**Work request:** First find the line with "Calculations on ErGa6(201)" in the entries below, then set down exactly every line through the line with "Calculations on the (112)", that line included.

--------

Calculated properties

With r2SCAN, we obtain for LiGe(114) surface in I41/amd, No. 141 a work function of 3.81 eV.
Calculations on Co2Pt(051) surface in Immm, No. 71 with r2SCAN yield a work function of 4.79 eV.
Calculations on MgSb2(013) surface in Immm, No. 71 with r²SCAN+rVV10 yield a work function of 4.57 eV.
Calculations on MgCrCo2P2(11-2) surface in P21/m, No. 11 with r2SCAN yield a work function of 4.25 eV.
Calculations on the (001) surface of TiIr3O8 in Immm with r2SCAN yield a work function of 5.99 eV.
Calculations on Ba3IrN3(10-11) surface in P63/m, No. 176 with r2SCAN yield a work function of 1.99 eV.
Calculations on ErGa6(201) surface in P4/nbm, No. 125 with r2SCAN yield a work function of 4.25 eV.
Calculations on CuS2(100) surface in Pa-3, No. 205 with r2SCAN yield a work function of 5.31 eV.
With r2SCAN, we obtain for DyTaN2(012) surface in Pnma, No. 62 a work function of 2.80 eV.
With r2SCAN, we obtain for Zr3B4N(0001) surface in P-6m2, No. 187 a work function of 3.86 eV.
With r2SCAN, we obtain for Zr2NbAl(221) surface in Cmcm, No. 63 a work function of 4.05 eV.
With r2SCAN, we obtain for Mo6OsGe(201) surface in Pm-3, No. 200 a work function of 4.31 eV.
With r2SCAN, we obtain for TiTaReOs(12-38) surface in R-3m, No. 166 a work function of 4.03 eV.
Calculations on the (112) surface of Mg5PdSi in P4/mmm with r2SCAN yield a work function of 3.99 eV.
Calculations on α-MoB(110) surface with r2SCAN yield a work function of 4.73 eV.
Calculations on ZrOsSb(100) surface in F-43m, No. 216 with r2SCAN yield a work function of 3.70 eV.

--------

**Output of the task:**
Calculations on ErGa6(201) surface in P4/nbm, No. 125 with r2SCAN yield a work function of 4.25 eV.
Calculations on CuS2(100) surface in Pa-3, No. 205 with r2SCAN yield a work function of 5.31 eV.
With r2SCAN, we obtain for DyTaN2(012) surface in Pnma, No. 62 a work function of 2.80 eV.
With r2SCAN, we obtain for Zr3B4N(0001) surface in P-6m2, No. 187 a work function of 3.86 eV.
With r2SCAN, we obtain for Zr2NbAl(221) surface in Cmcm, No. 63 a work function of 4.05 eV.
With r2SCAN, we obtain for Mo6OsGe(201) surface in Pm-3, No. 200 a work function of 4.31 eV.
With r2SCAN, we obtain for TiTaReOs(12-38) surface in R-3m, No. 166 a work function of 4.03 eV.
Calculations on the (112) surface of Mg5PdSi in P4/mmm with r2SCAN yield a work function of 3.99 eV.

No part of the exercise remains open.